PROBLEM DESCRIPTION :: Wherever the string "Lattice" appears in the entries below, return the line that holds it.

(Stored items from a collection)
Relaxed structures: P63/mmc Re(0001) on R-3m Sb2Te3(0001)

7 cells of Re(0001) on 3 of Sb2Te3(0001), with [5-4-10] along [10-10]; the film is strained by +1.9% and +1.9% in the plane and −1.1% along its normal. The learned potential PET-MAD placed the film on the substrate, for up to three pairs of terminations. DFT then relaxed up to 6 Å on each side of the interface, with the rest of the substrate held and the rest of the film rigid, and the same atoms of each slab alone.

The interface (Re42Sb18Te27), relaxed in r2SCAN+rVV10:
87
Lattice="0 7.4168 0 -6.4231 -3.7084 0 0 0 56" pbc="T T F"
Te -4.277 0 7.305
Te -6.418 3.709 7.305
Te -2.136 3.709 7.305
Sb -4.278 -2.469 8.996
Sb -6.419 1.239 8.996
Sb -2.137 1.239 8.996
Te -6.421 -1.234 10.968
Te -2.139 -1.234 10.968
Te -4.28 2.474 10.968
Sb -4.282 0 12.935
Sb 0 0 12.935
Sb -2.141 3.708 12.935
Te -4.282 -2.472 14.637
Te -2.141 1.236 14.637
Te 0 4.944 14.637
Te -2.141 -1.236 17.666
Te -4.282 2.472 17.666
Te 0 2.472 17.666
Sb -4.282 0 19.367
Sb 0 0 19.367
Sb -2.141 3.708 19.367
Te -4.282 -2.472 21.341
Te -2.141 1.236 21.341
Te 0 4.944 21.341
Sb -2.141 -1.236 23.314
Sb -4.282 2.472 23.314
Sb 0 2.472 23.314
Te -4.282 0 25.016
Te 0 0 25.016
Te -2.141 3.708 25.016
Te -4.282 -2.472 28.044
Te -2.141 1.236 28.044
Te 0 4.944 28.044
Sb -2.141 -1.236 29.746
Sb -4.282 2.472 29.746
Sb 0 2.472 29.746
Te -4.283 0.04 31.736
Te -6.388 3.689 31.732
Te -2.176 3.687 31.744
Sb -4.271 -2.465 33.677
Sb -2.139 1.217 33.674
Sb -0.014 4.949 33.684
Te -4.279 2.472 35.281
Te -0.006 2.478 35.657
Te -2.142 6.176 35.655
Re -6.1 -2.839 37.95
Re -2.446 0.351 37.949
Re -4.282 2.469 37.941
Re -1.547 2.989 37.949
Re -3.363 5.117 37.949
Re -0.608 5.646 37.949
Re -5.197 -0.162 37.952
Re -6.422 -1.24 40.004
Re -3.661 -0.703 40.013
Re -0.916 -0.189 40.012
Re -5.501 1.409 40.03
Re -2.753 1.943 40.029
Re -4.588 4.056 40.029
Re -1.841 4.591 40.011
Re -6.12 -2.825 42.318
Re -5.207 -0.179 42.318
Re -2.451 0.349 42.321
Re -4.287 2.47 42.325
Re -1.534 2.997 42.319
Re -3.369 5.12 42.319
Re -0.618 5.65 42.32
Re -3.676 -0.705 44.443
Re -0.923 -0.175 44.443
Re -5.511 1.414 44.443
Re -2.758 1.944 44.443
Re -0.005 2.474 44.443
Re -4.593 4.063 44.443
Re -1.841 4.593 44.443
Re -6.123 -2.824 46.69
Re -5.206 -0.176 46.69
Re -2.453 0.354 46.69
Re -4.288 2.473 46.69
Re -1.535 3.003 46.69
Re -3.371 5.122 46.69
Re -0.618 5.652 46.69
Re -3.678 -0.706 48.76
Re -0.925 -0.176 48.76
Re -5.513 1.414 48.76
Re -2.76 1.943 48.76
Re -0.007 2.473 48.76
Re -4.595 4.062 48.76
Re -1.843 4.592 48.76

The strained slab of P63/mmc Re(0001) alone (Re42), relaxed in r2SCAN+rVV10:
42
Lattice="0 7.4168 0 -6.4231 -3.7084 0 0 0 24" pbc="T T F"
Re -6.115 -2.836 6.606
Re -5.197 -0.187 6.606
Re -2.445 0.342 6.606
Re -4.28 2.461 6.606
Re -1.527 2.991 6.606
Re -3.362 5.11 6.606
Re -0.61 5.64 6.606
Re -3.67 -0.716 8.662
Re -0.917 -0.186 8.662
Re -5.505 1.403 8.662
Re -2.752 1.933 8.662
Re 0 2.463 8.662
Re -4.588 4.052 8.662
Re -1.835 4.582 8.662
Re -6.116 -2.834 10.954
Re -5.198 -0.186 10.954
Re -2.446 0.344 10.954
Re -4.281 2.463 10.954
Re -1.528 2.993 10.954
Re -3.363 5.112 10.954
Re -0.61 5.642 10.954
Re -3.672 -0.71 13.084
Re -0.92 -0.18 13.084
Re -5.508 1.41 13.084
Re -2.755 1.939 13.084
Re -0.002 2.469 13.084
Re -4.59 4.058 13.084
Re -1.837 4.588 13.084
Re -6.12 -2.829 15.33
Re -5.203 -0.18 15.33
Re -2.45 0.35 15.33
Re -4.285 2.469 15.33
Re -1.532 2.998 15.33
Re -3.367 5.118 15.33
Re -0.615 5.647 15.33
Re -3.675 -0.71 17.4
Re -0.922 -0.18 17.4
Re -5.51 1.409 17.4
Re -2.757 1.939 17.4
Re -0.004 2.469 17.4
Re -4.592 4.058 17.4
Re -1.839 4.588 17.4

YOUR SOLUTION ::
Lattice="0 7.4168 0 -6.4231 -3.7084 0 0 0 56" pbc="T T F"
Lattice="0 7.4168 0 -6.4231 -3.7084 0 0 0 24" pbc="T T F"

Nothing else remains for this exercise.